> **Goal of the exercise**: Copy out every line of the data that has the word "another" somewhere in it.

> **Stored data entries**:
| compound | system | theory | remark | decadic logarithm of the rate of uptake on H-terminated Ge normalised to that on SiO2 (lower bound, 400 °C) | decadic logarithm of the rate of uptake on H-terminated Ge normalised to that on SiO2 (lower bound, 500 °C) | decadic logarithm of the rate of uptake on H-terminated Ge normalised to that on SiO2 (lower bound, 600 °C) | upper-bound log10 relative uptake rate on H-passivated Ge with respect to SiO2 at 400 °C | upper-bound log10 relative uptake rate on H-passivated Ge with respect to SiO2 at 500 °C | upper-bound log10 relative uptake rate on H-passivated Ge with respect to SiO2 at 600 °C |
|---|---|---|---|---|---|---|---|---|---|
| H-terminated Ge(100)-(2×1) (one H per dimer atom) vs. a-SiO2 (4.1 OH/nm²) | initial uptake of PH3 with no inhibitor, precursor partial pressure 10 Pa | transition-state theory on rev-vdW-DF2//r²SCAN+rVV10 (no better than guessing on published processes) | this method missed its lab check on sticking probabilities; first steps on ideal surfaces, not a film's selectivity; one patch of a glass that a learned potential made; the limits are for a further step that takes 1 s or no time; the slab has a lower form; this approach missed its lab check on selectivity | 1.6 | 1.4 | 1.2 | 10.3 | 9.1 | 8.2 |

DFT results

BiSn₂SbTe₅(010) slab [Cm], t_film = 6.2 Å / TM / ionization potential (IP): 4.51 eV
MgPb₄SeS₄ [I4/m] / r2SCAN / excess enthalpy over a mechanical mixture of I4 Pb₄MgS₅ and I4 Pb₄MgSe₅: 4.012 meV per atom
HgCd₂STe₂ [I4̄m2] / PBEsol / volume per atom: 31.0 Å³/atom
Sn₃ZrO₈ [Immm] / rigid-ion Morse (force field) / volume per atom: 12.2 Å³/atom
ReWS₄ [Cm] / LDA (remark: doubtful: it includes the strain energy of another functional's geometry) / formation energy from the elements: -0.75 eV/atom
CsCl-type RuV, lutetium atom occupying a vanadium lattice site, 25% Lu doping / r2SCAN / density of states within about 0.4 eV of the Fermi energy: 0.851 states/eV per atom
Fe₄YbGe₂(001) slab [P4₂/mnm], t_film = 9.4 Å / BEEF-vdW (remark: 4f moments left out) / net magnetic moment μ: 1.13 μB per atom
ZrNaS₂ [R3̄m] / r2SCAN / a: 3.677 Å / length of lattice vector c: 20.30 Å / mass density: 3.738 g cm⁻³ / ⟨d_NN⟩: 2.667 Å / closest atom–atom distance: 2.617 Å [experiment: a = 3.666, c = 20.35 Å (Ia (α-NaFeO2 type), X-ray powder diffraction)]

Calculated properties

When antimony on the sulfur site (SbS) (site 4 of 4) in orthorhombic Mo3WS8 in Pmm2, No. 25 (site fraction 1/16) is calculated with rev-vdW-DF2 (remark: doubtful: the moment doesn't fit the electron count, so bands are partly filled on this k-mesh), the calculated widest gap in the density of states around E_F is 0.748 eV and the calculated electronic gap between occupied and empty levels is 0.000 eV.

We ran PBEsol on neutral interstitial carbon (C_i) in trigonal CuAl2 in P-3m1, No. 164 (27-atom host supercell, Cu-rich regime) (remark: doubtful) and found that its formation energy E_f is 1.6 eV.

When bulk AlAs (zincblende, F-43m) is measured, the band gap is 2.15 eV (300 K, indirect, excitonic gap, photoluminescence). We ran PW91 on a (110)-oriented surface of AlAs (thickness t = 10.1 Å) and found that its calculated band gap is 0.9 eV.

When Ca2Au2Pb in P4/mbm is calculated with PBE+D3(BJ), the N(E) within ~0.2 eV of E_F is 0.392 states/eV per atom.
---
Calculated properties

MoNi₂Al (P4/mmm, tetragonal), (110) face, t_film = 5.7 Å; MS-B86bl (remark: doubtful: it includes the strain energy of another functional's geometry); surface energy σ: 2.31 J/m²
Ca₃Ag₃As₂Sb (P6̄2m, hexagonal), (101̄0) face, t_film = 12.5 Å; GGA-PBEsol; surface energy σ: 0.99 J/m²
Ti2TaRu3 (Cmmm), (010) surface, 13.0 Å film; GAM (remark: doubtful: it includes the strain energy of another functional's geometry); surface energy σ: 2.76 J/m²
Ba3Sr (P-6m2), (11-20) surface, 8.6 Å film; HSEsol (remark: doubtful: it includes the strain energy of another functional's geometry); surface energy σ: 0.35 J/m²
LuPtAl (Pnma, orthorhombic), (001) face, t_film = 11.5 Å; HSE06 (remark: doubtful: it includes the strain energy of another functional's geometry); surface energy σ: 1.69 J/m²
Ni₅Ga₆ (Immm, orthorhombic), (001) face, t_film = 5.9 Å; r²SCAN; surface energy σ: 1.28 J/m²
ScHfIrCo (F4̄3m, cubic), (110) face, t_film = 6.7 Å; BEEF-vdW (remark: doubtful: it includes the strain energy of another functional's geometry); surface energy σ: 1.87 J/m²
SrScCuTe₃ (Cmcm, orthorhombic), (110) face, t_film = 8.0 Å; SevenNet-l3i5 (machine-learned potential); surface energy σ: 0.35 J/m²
==
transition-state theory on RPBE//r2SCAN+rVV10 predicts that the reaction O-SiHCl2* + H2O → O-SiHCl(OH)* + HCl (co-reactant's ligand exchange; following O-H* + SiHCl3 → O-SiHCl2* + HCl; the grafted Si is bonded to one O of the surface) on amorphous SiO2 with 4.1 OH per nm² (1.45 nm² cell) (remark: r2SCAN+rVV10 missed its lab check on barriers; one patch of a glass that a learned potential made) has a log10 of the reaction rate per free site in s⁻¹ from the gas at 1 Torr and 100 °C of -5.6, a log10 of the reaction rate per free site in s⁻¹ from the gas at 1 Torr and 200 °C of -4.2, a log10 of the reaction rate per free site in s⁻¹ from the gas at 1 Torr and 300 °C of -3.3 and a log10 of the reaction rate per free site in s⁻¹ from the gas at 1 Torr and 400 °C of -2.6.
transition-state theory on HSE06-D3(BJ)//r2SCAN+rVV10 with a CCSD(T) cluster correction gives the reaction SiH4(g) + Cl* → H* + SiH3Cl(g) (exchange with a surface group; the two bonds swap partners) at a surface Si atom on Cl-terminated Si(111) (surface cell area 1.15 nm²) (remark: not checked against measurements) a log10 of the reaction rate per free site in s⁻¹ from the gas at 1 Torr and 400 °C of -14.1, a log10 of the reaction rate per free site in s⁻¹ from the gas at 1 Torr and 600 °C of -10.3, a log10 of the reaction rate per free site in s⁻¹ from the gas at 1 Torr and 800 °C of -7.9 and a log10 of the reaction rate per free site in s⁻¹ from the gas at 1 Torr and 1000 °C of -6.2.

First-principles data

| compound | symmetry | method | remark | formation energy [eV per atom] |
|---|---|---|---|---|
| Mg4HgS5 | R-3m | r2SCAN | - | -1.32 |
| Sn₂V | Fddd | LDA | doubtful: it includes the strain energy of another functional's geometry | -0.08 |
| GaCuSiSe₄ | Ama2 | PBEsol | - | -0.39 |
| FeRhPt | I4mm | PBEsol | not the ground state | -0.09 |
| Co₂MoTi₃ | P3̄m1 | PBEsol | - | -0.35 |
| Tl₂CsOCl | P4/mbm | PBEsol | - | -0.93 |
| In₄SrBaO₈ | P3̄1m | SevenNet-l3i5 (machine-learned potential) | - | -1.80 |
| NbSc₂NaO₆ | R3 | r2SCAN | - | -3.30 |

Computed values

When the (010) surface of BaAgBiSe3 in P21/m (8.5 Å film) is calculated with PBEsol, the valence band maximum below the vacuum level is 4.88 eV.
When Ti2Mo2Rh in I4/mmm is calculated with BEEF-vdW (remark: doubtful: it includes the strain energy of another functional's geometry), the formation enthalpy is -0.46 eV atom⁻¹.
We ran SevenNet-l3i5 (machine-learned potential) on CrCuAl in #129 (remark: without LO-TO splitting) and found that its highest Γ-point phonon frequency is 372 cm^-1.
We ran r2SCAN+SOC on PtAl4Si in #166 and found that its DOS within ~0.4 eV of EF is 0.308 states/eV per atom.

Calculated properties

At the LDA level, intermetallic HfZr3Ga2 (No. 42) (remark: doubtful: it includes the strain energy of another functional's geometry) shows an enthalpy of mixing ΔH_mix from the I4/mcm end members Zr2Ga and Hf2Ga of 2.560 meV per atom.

> **Output for this exercise**:
ReWS₄ [Cm] / LDA (remark: doubtful: it includes the strain energy of another functional's geometry) / formation energy from the elements: -0.75 eV/atom
MoNi₂Al (P4/mmm, tetragonal), (110) face, t_film = 5.7 Å; MS-B86bl (remark: doubtful: it includes the strain energy of another functional's geometry); surface energy σ: 2.31 J/m²
Ti2TaRu3 (Cmmm), (010) surface, 13.0 Å film; GAM (remark: doubtful: it includes the strain energy of another functional's geometry); surface energy σ: 2.76 J/m²
Ba3Sr (P-6m2), (11-20) surface, 8.6 Å film; HSEsol (remark: doubtful: it includes the strain energy of another functional's geometry); surface energy σ: 0.35 J/m²
LuPtAl (Pnma, orthorhombic), (001) face, t_film = 11.5 Å; HSE06 (remark: doubtful: it includes the strain energy of another functional's geometry); surface energy σ: 1.69 J/m²
ScHfIrCo (F4̄3m, cubic), (110) face, t_film = 6.7 Å; BEEF-vdW (remark: doubtful: it includes the strain energy of another functional's geometry); surface energy σ: 1.87 J/m²
| Sn₂V | Fddd | LDA | doubtful: it includes the strain energy of another functional's geometry | -0.08 |
When Ti2Mo2Rh in I4/mmm is calculated with BEEF-vdW (remark: doubtful: it includes the strain energy of another functional's geometry), the formation enthalpy is -0.46 eV atom⁻¹.
At the LDA level, intermetallic HfZr3Ga2 (No. 42) (remark: doubtful: it includes the strain energy of another functional's geometry) shows an enthalpy of mixing ΔH_mix from the I4/mcm end members Zr2Ga and Hf2Ga of 2.560 meV per atom.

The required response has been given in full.